EXERCISE PROMPT - Each line containing the string "shows" should be copied out of the entries.

Records from a data source:

* * * *

Calculated properties

compound, space group, system, theory, remark, result
(110)-oriented Cr3Si4 surface, "I4/mmm, no. 139", 10.7 Å slab, r2SCAN+rVV10, -, surface energy 2.21 J/m²
PtFe8, "I4/mmm, no. 139", -, PET-OMat-S (machine-learned potential), without LO-TO splitting, highest zone-center phonon 317 cm⁻¹
BiInAg2Sn, "P3m1, no. 156", -, vdW-DF3-opt2, doubtful: it includes the strain energy of another functional's geometry, formation energy 0.05 eV per atom
(100)-oriented Ga4Eu surface, "I4/mmm, no. 139", 6.5 Å slab, DFT-r2SCAN, -, surface energy 0.82 J/m²
La5FeAg2, Pbam, "(010) surface, 6.1 Å film", DFT-PBEsol, doubtful, density of states within about 0.2 eV of the Fermi level 1.098 states/eV per atom
(010)-oriented V3B4 surface, "Immm, no. 71", 6.0 Å slab, DFT-PBEsol, -, work function 4.66 eV
(010)-oriented Pb4S3Se surface, "Pmmn, no. 59", 9.0 Å slab, MS0, -, ionization energy 4.54 eV
Pd4Ti3, "R-3, no. 148", "V(Pd)^0 (14-fold site), 28 atoms per supercell", DFT-PBEsol, -, density of states within about 0.4 eV of the Fermi level 1.055 states/eV per atom
(100)-oriented ZnHgSeTe surface, "Pmn21, no. 31", 8.5 Å slab, MACE-MPA-0 (machine-learned potential), -, surface energy 0.11 J/m²
TaAuAl, P4/nmm, "(100) surface, 8.5 Å film", r2SCAN+SOC, -, density of states within about 0.2 eV of the Fermi level 0.552 states/eV per atom
Ag2AuGaF6, C2/m, "(010) surface, 4.3 Å film", WC, -, calculated smallest direct gap 2.003 eV
W4STe7, "Cm, no. 8", -, r2SCAN+rVV10, -, lattice constant a 28.91 Å; lattice constant b 3.489 Å; lattice constant c 6.037 Å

* chalcopyrite AgInTe2: r2SCAN+rVV10 bulk elastic modulus 45 GPa; vs observed: bulk modulus = 29.6 GPa (chalcopyrite)
* La2ZrPt3Ge4 in P-4m2: DFT (r2SCAN) bulk elastic modulus 124 GPa
* SrPtO3 in Cmcm: DFT (r2SCAN) bulk elastic modulus 163 GPa
* (H3O)UVO6 in P21/c: r2SCAN+rVV10 bulk elastic modulus 46 GPa
* AgCuZnSiTe4 in I-4: r2SCAN+rVV10 bulk elastic modulus 55 GPa
* Y4CuAg2Al in R-3m: DFT (r2SCAN) bulk elastic modulus 71 GPa
* Y2SnSe4 in Fd-3m: r2SCAN+rVV10 bulk elastic modulus 51 GPa
* Pu(SO4)(TeO3) in P21/c: r2SCAN+rVV10 bulk elastic modulus 60 GPa
* Ti3NbIn2C2 in P3m1: DFT (r2SCAN) bulk elastic modulus 148 GPa
* BaSmFe2O5 in P4/mmm: r2SCAN+U bulk elastic modulus 146 GPa
* NbRhIr2 in P4/mmm: DFT (r2SCAN) bulk elastic modulus 317 GPa
* Zn2InSiAs4 in I-42m: DFT (r2SCAN) bulk elastic modulus 68 GPa
* MgHfO3 in R3c: DFT (r2SCAN) bulk elastic modulus 172 GPa
* ZnAlAsSe in R3m: DFT (r2SCAN) bulk elastic modulus 70 GPa
* Cs2Ni3S4 in P63/mmc: r2SCAN+rVV10 bulk elastic modulus 32 GPa
* FrMgI3 in P63/mmc: r2SCAN+rVV10 bulk elastic modulus 15 GPa
* TiMo3 in Fm-3m: DFT (r2SCAN) bulk elastic modulus 230 GPa
* Sr2AlRuO6 in Fm-3m: DFT (r2SCAN) bulk elastic modulus 186 GPa
* IrAl5 in I4/mcm: DFT (r2SCAN) bulk elastic modulus 119 GPa
* Sc2Rh5ZnB2 in P4/mbm: DFT (r2SCAN) bulk elastic modulus 205 GPa
* C2H6CoO6 in P21/c: r2SCAN+U+rVV10 bulk elastic modulus 30 GPa
* Rh4Cu3Ge in I4/mmm: DFT (r2SCAN) bulk elastic modulus 214 GPa
* Sr2CaMg in P4mm: DFT (r2SCAN) bulk elastic modulus 17 GPa
* YRhPdIn in F-43m: DFT (r2SCAN) bulk elastic modulus 126 GPa
* LuCuAs2 in P4/nmm: DFT (r2SCAN) bulk elastic modulus 99 GPa
* Ba2CoInO5 in P21: r2SCAN+U bulk elastic modulus 78 GPa
* ZrCu7Ga5 in Imm2: DFT (r2SCAN) bulk elastic modulus 137 GPa
* Ba3Au4Ge4 in Immm: DFT (r2SCAN) bulk elastic modulus 61 GPa
* Co3NiB4 in Pm: DFT (r2SCAN) bulk elastic modulus 313 GPa
* W2MnB2 in P4/mbm: DFT (r2SCAN) bulk elastic modulus 314 GPa
* EuBi2O4Br in P4/mmm: DFT (r2SCAN) bulk elastic modulus 71 GPa
* Hf3SnB in Cmcm: DFT (r2SCAN) bulk elastic modulus 132 GPa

At the rev-vdW-DF2 level, Zr2PdS6 in P-1, No. 2 shows a m_e* of 0.39 m₀.
At the PBEsol+DMFT level, MgNi2Ga in P4/mmm shows a maximum long-time d-shell magnetic moment in the paramagnetic phase of 0.065 μB, a highest instantaneous on-site magnetic moment of the d electrons of 0.920 μB and a quasiparticle mass enhancement factor m*/m_b of 1.249.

* * * *

RESULT -
At the rev-vdW-DF2 level, Zr2PdS6 in P-1, No. 2 shows a m_e* of 0.39 m₀.
At the PBEsol+DMFT level, MgNi2Ga in P4/mmm shows a maximum long-time d-shell magnetic moment in the paramagnetic phase of 0.065 μB, a highest instantaneous on-site magnetic moment of the d electrons of 0.920 μB and a quasiparticle mass enhancement factor m*/m_b of 1.249.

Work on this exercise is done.